## ASSIGNMENT
Among the lines of the records below, count those with the word "rhombohedral". Reply with that number alone.

## THE INPUT
+===+
{"compound": "Ti2SbP", "space_group": "P63/mmc", "method": "PET-OMAD-S (machine-learned potential)", "formation energy [eV/atom]": -1.0}
{"compound": "Mg₄Bi₂O", "space_group": "I4/mmm", "method": "r2SCAN+rVV10", "formation energy [eV/atom]": -1.0}
{"compound": "Cr3Si-type Mo₃Al", "method": "PBEsol", "formation energy [eV/atom]": -0.2}
{"compound": "ZnGa₃Ge₄", "space_group": "Imm2", "method": "vdW-DF2", "remark": "doubtful: it includes the strain energy of another functional's geometry", "formation energy [eV/atom]": 0.4}
{"compound": "Sr₂CdO₃", "space_group": "Immm", "method": "PBEsol", "formation energy [eV/atom]": -2.2}
{"compound": "Ta₂BeNb₃", "space_group": "R3̄m", "method": "PBEsol", "formation energy [eV/atom]": 0.2}
{"compound": "Zn₅HgO₆", "space_group": "C2/m", "method": "r2SCAN+D3(BJ)-ATM", "formation energy [eV/atom]": -1.3}
{"compound": "NbRu2Ti", "space_group": "Fm-3m", "method": "PET-MAD-S 1.6 (machine-learned potential)", "formation energy [eV/atom]": -0.6}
Simulation summary

IrNiSe4 [C2/m], neutral Se vacancy (next to 2 Ir and 1 Ni), 36-atom cell by rVV10 => density of states within about 0.4 eV of the Fermi energy 0.516 states/eV per atom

compound	space group	system	functional	remark	result
Mg4In3	P63/m	Si substituting for In, 8.33% Si	DFT (LDA)	-	near-Fermi-level density of states (DOS, window half-width ≈ 0.4 eV) 0.415 states/eV per atom
trigonal tantalum heminitride	P-31m, #162	S replacing N (S_N) (site 2 of 2), 1 in 9	AM05	-	near-Fermi-level density of states (DOS, window half-width ≈ 0.4 eV) 0.432 states/eV per atom
tetragonal Zn3Pd	I4/mmm, #139	-	r2SCAN+D3(BJ)	-	near-Fermi-level density of states (DOS, window half-width ≈ 0.4 eV) 0.220 states/eV per atom
V6RhCu	Pm-3	neutral Rh vacancy, 32-atom cell	optB88-vdW	-	near-Fermi-level density of states (DOS, window half-width ≈ 0.4 eV) 1.216 states/eV per atom
trigonal Sn2ZrSc3N2	P3m1, #156	Mo replacing Zr (Mo_Zr), 1 in 4	DFT (LDA)	-	near-Fermi-level density of states (DOS, window half-width ≈ 0.4 eV) 0.405 states/eV per atom
cubic CuMn4S8	F-43m, #216	-	DFT-HSE06	not the ground state	near-Fermi-level density of states (DOS, window half-width ≈ 0.4 eV) 0.238 states/eV per atom; spin polarization near EF 99.81 %; highest spin moment of any atom 3.669 Bohr magnetons
monoclinic Os2USi2	C2/m, #12	-	SOGGA	-	near-Fermi-level density of states (DOS, window half-width ≈ 0.4 eV) 1.169 states/eV per atom; highest spin moment of any atom 1.381 Bohr magnetons
MgY2N	P63/mmc	neutral Y-on-Mg antisite, 32-atom cell	DFT-PBEsol	-	near-Fermi-level density of states (DOS, window half-width ≈ 0.4 eV) 0.875 states/eV per atom
cubic ZnRh2Ge	Fm-3m, #225	-	DFT-PBEsol	-	near-Fermi-level density of states (DOS, window half-width ≈ 0.4 eV) 0.490 states/eV per atom
Sc2TeSe	P4/mmm	-	DFT-HSE06	-	near-Fermi-level density of states (DOS, window half-width ≈ 0.4 eV) 0.538 states/eV per atom
tetragonal Pt2CaO4	P4_2/mmc, #131	Cu replacing Pt (Cu_Pt), 1 in 8	DFT-r2SCAN	-	near-Fermi-level density of states (DOS, window half-width ≈ 0.4 eV) 0.589 states/eV per atom
AuSe6Br2	P-1	-	DFT (LDA)	doubtful: the average over energy may be far from the value at the Fermi level itself, and can even change the other way	near-Fermi-level density of states (DOS, window half-width ≈ 0.4 eV) 0.323 states/eV per atom
hexagonal Nb3Te4	P6_3/m, #176	-	r2SCAN+SOC	-	near-Fermi-level density of states (DOS, window half-width ≈ 0.4 eV) 0.414 states/eV per atom
La6Pd6Ag6Al11Ga	Cmm2	-	DFT-r2SCAN	-	near-Fermi-level density of states (DOS, window half-width ≈ 0.4 eV) 0.608 states/eV per atom
tetragonal GaPt5Mg	P4/mmm, #123	-	optB88-vdW	-	near-Fermi-level density of states (DOS, window half-width ≈ 0.4 eV) 0.754 states/eV per atom
orthorhombic MoHfN2	Pnma, #62	-	BLYP	-	near-Fermi-level density of states (DOS, window half-width ≈ 0.4 eV) 0.283 states/eV per atom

Calculated properties

| crystal | symmetry | system | experimental value | method | result |
|---|---|---|---|---|---|
| Ga2Al4PAs5 | P3m1, #156 | strained +2.4% in shear between [0001] and [1-100] | - | PBEsol+D3(BJ) | strain energy per atom 1.267 meV atom⁻¹; shearing stress (τ) 0.768 GPa |
| MoSeTe | - | sheet | - | MACE-MPA-0 (machine-learned potential) | lowest optical phonon frequency at Γ (imaginary shown as negative) 128.4 cm⁻¹ |
| Hf4ZrN5 | I4/mmm | - | - | r²SCAN | volume 11.6 Å³/atom |
| MgYAuCd | F-43m | - | - | GGA-PBE | average DOS within approximately ±0.2 eV of the Fermi level 0.513 states/eV per atom; mean carrier speed at the Fermi energy 6.360 10⁵ m/s |
| Ga2CS | P3m1, #156 | - | - | HSE06@PBE | theoretical band gap 2.01 eV |
| anatase hafnia | I41/amd, #141 | - | HfO2 (monoclinic, P21/c): band gap 5.8 eV | HSE06@PBE | theoretical band gap 6.21 eV |
| BaSrCuO3 | Imm2 | - | - | SevenNet-0+D3(BJ) (machine-learned potential) | heat of formation -2.11 eV per atom |
| ScFeB4 | Pbam, #55 | - | - | GGA-PBE | volume 8.6 Å³/atom |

Simulation summary

According to HSE06+D3(BJ), C26H16Se2 [P2/c] (remark: doubtful) has a directional harmonic mean hole mass ⟨1/mh*⟩⁻¹ of 3.788 m₀.

At the LAK level, GaAlN2 [Cm] shows a directional harmonic mean hole mass ⟨1/mh*⟩⁻¹ of 0.691 m₀.

According to r²SCAN, RbSbF4 [C2] (remark: doubtful: two programs disagree under PBEsol) has a directional harmonic mean hole mass ⟨1/mh*⟩⁻¹ of 4.082 m₀ and a νH of 0.319.

At the r²SCAN level, LaYScAlO6 [R3] (-0.5% uniaxial strain along [11-20]) (remark: doubtful) shows a directional harmonic mean hole mass ⟨1/mh*⟩⁻¹ of 1.825 m₀.

At the LDA level, In4Ga2Se5S [P3m1] shows a directional harmonic mean hole mass ⟨1/mh*⟩⁻¹ of 0.156 m₀.

According to r²SCAN, Hg2Zn6SeSTe6 [Cm] has a directional harmonic mean hole mass ⟨1/mh*⟩⁻¹ of 0.174 m₀.

According to HLE16, BeTiIrGa [F-43m] has a directional harmonic mean hole mass ⟨1/mh*⟩⁻¹ of 0.673 m₀.

At the BEEF-vdW level, Rb2ZnH4 [I4/mmm] (remark: doubtful) shows a directional harmonic mean hole mass ⟨1/mh*⟩⁻¹ of 0.621 m₀.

RbCu2TaSe4 [Ama2, orthorhombic] by r2SCAN and r2SCAN+rVV10 -> maximum Pockels coefficient r_max 1.58 pm/V, max. electro-optic FOM (n³r) 19.8 pm/V, maximum n³r/ε with ε along the applied field 2.72 pm/V
CuAsO2 [C2, monoclinic] by r2SCAN -> maximum Pockels coefficient r_max 1.97 pm/V, max. electro-optic FOM (n³r) 22.3 pm/V, maximum n³r/ε with ε along the applied field 2.55 pm/V
KBrO3 [R3m, rhombohedral] by r2SCAN -> maximum Pockels coefficient r_max 3.98 pm/V, max. electro-optic FOM (n³r) 16.1 pm/V, maximum n³r/ε with ε along the applied field 2.84 pm/V
KZn2(BO3)Br2 [R32] by r2SCAN -> maximum Pockels coefficient r_max 0.49 pm/V, max. electro-optic FOM (n³r) 1.95 pm/V, maximum n³r/ε with ε along the applied field 0.44 pm/V
sulvanite Cu3NbTe4 [P-43m] by r2SCAN and r2SCAN+rVV10 -> maximum Pockels coefficient r_max 1.43 pm/V, max. electro-optic FOM (n³r) 41.1 pm/V, maximum n³r/ε with ε along the applied field 4.21 pm/V, real part of the refractive index 3.066
Ba2As6O11 [P1, triclinic] by r2SCAN -> maximum Pockels coefficient r_max 7.51 pm/V, max. electro-optic FOM (n³r) 49.9 pm/V, maximum n³r/ε with ε along the applied field 4.01 pm/V
ZrPtGe [F-43m, cubic] by r2SCAN -> maximum Pockels coefficient r_max 1.24 pm/V, max. electro-optic FOM (n³r) 77.9 pm/V, maximum n³r/ε with ε along the applied field 4.00 pm/V, real part of the refractive index 3.98
CdBeSe2 [Pna21, orthorhombic] by r2SCAN -> maximum Pockels coefficient r_max 2.21 pm/V, max. electro-optic FOM (n³r) 33.9 pm/V, maximum n³r/ε with ε along the applied field 3.50 pm/V
MgZnSnF6 [P312, trigonal] by r2SCAN -> maximum Pockels coefficient r_max 0.60 pm/V, max. electro-optic FOM (n³r) 2.61 pm/V, maximum n³r/ε with ε along the applied field 0.12 pm/V
CuMg2GaSe4 [I-42m, tetragonal] by r2SCAN -> maximum Pockels coefficient r_max 1.36 pm/V, max. electro-optic FOM (n³r) 21.7 pm/V, maximum n³r/ε with ε along the applied field 2.58 pm/V
Sr2Al2O5 [Ima2, orthorhombic] by r2SCAN -> maximum Pockels coefficient r_max 1.03 pm/V, max. electro-optic FOM (n³r) 6.04 pm/V, maximum n³r/ε with ε along the applied field 0.49 pm/V
CaLaAsS [R3m, rhombohedral] by r2SCAN and r2SCAN+rVV10 -> maximum Pockels coefficient r_max 4.60 pm/V, max. electro-optic FOM (n³r) 90.0 pm/V, maximum n³r/ε with ε along the applied field 5.43 pm/V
## monoclinic HfO$_2$, Ru interstitial, charge +1, spin 1/2, about Ci symmetry, nucleus: Hf with 7 O at 2.03 to 2.28 Å, 3.3 Å from the atom with the most spin, mean of 2 alike
PBEsol on HSE06 geometries results
remark: hardly checked against measurements for such a metal; the isotropic part lacks core polarization
¹⁷⁷Hf isotropic hyperfine parameter a$_{iso}$: 0.36 MHz
axial part (A∥ − A$_{iso}$)/2 of the ¹⁷⁷Hf hyperfine tensor: -0.09 MHz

compound, system, functional, theoretical Eg (direct) [eV]
Zn2PI, two-dimensional (2D) nanosheet, GLLB-SC, 2.244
+===+
## OUTPUT OF THE TASK
2